Work request
Only the lines below between the ones containing "[DFT (r2SCAN)] NiCu2Au" and "[r²SCAN+rVV10] CeCs2LaS4 (space", inclusive, are to be reproduced, each exactly as it stands.

Provided entries
DFT results

[DFT (r2SCAN)] Ni3ZnZr2 (space group P6_3/mmc, no. 194): mean Bader charge (Zr) = 1.37 e, mean Bader charge (Ni) = -0.79 e, mean Bader charge (Zn) = -0.39 e
[DFT (r2SCAN)] Pd8As2P (space group C2/m): mean Bader basin volume (Pd) = 15.6 Å³, mean Bader basin volume (As) = 14.2 Å³, mean Bader basin volume (P) = 12.9 Å³
[DFT (r2SCAN)] AgMg2Rh (space group P4/mmm, no. 123): width of hyperbolic range = 0.00 eV, mean interband ε2 from 800 to 2500 nm = 24
[DFT (r2SCAN)] NbSi2Ta2 (space group P4/mbm, no. 127) (remark: metallic, and in good metals electrons carry most of the heat): electronic thermal conductivity by Wiedemann Franz at 300 K = 16 W/(m K), bulk over shear modulus = 1.71, longitudinal sound speed = 5.98 km/s, transverse sound speed = 3.42 km/s, mean sound speed = 3.80 km/s, Debye temperature = 452 K, minimum lattice thermal conductivity = 1.1 W/(m K)
[DFT (r2SCAN)] B6TaTi2 (space group P6/mmm, no. 191): shear modulus = 258 GPa, Young's modulus = 592 GPa, Poisson ratio = 0.15, density = 7.23 g/cm³, hydrostatic bulk modulus = 279 GPa, universal anisotropy index = 0.13
[DFT (r2SCAN)] NiCu2Au (space group Pmmm): states at Fermi level with spin-orbit coupling = 0.39 per eV per atom
[r²SCAN+U] Cs2O14Pu3Se2 (space group P-1, no. 2): volume = 19.3 Å³ per atom
[DFT (r2SCAN)] Al3V5 (space group I4/mmm, no. 139): mean Bader basin volume (V) = 13.6 Å³, mean Bader basin volume (Al) = 14.9 Å³
[DFT (r2SCAN)] Rh5Sb5V4 (space group I-4, no. 82): mean Bader basin volume (V) = 11.3 Å³, mean Bader basin volume (Rh) = 20.9 Å³, mean Bader basin volume (Sb) = 23.9 Å³
[hybrid DFT (HSE06)] Ir2MgO6Pd (space group Cmmm, no. 65): sizes of the largest moments within atomic spheres (Ir) = 0.49 μB
[DFT (r2SCAN)] As2Ni4Sr (space group Cmmm, no. 65): unscreened plasma energy of free electrons = 3.82 eV, least unscreened plasma energy over polarisations = 3.57 eV, lowest plasmon = 15.48 eV, plasmonic quality −ε1/ε2 at 633 nm = 0.32, sunlight absorbed by an opaque piece = 42 %, daylight through a 10 nm film = 34 %
[r²SCAN+rVV10] CeCs2LaS4 (space group P-3m1, no. 164): site moments (Ce) = 1.00 μB
[DFT (r2SCAN)] CuRh2Zr3 (space group P4/mmm, no. 123): electrons per atom (filled shells, Zr 4d) = 3.0, band centre from the Fermi level (filled shells, Zr 4d) = -2.63 eV, electrons per atom (filled shells, Rh 4d) = 8.3, band centre from the Fermi level (filled shells, Rh 4d) = -3.25 eV, electrons per atom (filled shells, Cu 3d) = 9.6, band centre from the Fermi level (filled shells, Cu 3d) = -3.30 eV
[r²SCAN+rVV10] In(NO3)3·5H2O (space group C2/c, no. 15): energy above hull = 0.0 meV/atom, cohesive energy = 3.75 eV/atom, density = 2.50 g/cm³
[r²SCAN+U] spinel Li2MgMn3O8: bulk over shear modulus = 1.69, longitudinal sound speed = 7.69 km/s, transverse sound speed = 4.42 km/s, mean sound speed = 4.91 km/s, Debye temperature = 684 K, minimum lattice thermal conductivity = 2.0 W/(m K)
[DFT (r2SCAN)] F6KRb2Ru (space group C2/m, no. 12): magnetisation = 0.065 T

Written answer
[DFT (r2SCAN)] NiCu2Au (space group Pmmm): states at Fermi level with spin-orbit coupling = 0.39 per eV per atom
[r²SCAN+U] Cs2O14Pu3Se2 (space group P-1, no. 2): volume = 19.3 Å³ per atom
[DFT (r2SCAN)] Al3V5 (space group I4/mmm, no. 139): mean Bader basin volume (V) = 13.6 Å³, mean Bader basin volume (Al) = 14.9 Å³
[DFT (r2SCAN)] Rh5Sb5V4 (space group I-4, no. 82): mean Bader basin volume (V) = 11.3 Å³, mean Bader basin volume (Rh) = 20.9 Å³, mean Bader basin volume (Sb) = 23.9 Å³
[hybrid DFT (HSE06)] Ir2MgO6Pd (space group Cmmm, no. 65): sizes of the largest moments within atomic spheres (Ir) = 0.49 μB
[DFT (r2SCAN)] As2Ni4Sr (space group Cmmm, no. 65): unscreened plasma energy of free electrons = 3.82 eV, least unscreened plasma energy over polarisations = 3.57 eV, lowest plasmon = 15.48 eV, plasmonic quality −ε1/ε2 at 633 nm = 0.32, sunlight absorbed by an opaque piece = 42 %, daylight through a 10 nm film = 34 %
[r²SCAN+rVV10] CeCs2LaS4 (space group P-3m1, no. 164): site moments (Ce) = 1.00 μB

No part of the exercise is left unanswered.